◆ **Exercise details**
Return, from the lines below, each one that includes the word "vacancy".

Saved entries

- - - -

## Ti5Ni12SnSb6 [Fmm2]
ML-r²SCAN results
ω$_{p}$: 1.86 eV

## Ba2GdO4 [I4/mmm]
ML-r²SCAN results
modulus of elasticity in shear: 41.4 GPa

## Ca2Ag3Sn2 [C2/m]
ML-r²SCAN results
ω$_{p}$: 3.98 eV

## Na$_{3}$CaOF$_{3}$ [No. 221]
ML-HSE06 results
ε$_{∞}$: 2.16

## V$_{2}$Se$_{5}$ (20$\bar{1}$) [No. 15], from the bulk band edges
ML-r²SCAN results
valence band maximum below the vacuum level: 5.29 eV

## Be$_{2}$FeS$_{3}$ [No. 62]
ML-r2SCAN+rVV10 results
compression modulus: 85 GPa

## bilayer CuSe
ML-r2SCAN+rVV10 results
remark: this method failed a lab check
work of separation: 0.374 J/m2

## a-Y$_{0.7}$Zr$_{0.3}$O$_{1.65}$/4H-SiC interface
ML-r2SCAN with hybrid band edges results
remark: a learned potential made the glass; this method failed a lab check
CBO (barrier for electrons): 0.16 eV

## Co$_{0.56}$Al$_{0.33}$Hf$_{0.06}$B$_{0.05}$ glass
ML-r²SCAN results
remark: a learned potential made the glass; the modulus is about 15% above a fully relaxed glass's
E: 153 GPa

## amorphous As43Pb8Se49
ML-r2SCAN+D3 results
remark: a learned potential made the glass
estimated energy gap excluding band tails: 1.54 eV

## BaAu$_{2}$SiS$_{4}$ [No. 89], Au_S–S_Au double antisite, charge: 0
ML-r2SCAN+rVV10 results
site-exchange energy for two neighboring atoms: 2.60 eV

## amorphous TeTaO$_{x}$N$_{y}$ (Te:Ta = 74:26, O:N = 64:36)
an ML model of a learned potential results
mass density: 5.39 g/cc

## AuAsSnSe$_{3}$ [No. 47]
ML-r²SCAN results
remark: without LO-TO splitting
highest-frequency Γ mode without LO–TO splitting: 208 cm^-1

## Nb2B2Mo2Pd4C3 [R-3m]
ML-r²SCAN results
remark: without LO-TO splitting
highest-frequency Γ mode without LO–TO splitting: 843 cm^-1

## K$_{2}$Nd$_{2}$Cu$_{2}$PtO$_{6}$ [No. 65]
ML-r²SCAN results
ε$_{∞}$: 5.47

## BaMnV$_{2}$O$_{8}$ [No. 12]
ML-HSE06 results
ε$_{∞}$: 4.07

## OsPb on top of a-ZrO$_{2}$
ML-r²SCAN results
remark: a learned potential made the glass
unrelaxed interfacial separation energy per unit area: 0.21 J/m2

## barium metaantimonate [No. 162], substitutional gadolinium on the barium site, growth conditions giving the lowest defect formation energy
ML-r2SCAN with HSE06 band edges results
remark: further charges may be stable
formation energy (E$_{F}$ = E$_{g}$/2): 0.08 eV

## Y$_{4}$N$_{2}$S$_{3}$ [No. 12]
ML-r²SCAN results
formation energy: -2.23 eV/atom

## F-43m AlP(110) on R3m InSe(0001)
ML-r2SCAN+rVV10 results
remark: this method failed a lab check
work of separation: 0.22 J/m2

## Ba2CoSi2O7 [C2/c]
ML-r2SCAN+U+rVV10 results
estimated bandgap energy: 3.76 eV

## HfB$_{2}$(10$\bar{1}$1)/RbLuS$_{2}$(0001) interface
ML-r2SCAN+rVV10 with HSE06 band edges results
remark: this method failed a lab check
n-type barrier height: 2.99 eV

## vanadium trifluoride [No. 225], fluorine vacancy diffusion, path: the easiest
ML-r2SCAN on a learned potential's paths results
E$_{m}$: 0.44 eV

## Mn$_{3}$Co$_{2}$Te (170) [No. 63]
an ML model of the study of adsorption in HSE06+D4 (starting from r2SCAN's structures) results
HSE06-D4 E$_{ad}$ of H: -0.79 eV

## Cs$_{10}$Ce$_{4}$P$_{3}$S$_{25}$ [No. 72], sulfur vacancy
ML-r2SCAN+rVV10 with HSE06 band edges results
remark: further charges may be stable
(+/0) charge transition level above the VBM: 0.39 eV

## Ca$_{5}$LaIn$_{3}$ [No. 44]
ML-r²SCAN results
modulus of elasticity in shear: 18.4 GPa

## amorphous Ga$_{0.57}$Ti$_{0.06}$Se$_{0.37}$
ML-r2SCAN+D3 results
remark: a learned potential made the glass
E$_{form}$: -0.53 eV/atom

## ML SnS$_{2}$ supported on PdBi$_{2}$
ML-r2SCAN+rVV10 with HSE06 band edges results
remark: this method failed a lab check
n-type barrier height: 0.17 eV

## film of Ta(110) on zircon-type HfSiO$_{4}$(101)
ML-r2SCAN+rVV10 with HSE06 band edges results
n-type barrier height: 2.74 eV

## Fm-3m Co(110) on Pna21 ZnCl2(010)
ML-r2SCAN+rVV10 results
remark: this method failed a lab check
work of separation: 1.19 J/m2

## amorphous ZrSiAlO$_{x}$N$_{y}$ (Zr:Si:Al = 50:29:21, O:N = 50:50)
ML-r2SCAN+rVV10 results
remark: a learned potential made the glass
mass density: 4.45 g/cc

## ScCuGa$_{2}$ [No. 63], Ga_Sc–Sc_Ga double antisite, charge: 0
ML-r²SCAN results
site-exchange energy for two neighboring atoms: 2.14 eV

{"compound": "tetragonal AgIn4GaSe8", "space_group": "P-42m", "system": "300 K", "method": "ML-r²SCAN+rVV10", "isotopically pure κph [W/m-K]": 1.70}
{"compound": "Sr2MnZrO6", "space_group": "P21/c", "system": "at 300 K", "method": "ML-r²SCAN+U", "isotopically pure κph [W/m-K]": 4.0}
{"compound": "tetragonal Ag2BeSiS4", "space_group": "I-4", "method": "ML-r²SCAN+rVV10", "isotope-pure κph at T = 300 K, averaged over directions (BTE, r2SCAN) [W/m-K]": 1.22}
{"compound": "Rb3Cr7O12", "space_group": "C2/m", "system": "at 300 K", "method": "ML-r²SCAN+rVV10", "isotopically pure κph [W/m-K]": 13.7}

- - - -

◆ **Your solution**
## vanadium trifluoride [No. 225], fluorine vacancy diffusion, path: the easiest
## Cs$_{10}$Ce$_{4}$P$_{3}$S$_{25}$ [No. 72], sulfur vacancy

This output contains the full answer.